* _GOAL OF THE EXERCISE_
Copy all lines of the listing that include the string "less".

* _SUPPLIED MATERIAL_
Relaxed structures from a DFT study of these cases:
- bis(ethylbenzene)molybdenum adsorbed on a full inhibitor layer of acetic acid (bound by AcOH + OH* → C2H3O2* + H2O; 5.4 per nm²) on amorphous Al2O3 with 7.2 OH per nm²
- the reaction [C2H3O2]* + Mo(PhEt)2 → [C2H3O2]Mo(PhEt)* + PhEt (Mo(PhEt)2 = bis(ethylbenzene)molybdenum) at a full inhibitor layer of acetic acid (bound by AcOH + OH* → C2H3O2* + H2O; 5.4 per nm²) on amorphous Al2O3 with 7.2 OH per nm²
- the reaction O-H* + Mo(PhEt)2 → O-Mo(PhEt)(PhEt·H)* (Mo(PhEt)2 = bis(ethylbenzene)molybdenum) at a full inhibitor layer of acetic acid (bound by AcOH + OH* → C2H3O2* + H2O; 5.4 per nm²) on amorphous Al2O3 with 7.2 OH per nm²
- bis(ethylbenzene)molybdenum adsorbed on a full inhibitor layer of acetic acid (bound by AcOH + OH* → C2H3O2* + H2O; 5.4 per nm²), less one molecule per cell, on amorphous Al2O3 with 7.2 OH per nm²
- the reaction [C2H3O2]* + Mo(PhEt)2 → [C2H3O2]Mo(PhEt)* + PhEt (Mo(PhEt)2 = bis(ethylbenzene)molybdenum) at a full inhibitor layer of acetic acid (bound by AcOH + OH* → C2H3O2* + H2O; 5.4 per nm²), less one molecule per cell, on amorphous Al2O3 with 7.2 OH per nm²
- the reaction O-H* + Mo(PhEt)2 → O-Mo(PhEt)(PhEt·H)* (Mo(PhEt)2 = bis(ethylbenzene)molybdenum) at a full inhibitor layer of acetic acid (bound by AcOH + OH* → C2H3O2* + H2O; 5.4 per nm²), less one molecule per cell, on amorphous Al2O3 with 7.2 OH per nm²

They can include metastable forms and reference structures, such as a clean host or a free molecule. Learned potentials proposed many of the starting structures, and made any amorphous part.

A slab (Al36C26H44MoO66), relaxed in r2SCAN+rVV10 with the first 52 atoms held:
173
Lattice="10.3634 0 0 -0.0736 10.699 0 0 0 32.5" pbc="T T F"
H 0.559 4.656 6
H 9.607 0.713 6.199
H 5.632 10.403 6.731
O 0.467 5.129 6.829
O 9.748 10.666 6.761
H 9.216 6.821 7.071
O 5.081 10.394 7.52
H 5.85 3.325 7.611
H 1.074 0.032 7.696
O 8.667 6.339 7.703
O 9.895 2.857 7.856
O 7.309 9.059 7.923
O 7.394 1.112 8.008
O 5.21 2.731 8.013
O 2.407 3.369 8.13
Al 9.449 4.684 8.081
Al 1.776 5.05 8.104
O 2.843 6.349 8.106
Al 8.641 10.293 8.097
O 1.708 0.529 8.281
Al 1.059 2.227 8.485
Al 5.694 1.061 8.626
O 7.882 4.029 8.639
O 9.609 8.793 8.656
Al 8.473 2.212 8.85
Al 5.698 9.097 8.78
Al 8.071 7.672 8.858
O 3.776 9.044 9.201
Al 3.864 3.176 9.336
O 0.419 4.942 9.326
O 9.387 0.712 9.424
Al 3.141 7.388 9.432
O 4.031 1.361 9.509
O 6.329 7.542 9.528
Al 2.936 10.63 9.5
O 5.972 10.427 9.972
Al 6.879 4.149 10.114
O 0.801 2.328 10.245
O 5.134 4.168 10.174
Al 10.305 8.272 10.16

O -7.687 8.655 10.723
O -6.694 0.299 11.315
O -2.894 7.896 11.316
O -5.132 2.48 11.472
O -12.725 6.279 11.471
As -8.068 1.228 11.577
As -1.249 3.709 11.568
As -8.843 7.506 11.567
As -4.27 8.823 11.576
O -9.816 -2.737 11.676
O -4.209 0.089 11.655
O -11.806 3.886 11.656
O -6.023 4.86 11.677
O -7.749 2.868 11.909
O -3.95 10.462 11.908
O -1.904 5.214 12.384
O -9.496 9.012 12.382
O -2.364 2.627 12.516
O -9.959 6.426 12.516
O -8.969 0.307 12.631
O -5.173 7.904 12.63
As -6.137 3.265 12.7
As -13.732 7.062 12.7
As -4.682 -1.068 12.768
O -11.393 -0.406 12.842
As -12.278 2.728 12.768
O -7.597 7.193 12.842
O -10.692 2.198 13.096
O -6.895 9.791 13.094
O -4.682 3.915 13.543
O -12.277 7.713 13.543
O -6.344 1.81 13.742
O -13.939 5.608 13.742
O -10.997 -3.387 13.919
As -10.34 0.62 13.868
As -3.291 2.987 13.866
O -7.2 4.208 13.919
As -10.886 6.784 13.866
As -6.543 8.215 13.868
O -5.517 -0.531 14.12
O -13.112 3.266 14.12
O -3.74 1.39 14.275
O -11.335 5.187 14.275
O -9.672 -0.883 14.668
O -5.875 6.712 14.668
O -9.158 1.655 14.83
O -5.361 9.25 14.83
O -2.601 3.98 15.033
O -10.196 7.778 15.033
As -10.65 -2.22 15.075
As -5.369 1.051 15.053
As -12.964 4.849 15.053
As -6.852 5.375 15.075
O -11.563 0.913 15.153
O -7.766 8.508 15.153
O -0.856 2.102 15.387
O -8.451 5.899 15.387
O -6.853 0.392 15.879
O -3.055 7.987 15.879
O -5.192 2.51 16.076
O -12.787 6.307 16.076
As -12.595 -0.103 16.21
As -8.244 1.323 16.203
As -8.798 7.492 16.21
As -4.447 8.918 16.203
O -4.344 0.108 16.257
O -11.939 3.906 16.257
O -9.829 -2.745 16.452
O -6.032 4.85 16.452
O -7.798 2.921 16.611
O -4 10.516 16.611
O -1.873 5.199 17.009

* _ANSWER_
- bis(ethylbenzene)molybdenum adsorbed on a full inhibitor layer of acetic acid (bound by AcOH + OH* → C2H3O2* + H2O; 5.4 per nm²), less one molecule per cell, on amorphous Al2O3 with 7.2 OH per nm²
- the reaction [C2H3O2]* + Mo(PhEt)2 → [C2H3O2]Mo(PhEt)* + PhEt (Mo(PhEt)2 = bis(ethylbenzene)molybdenum) at a full inhibitor layer of acetic acid (bound by AcOH + OH* → C2H3O2* + H2O; 5.4 per nm²), less one molecule per cell, on amorphous Al2O3 with 7.2 OH per nm²
- the reaction O-H* + Mo(PhEt)2 → O-Mo(PhEt)(PhEt·H)* (Mo(PhEt)2 = bis(ethylbenzene)molybdenum) at a full inhibitor layer of acetic acid (bound by AcOH + OH* → C2H3O2* + H2O; 5.4 per nm²), less one molecule per cell, on amorphous Al2O3 with 7.2 OH per nm²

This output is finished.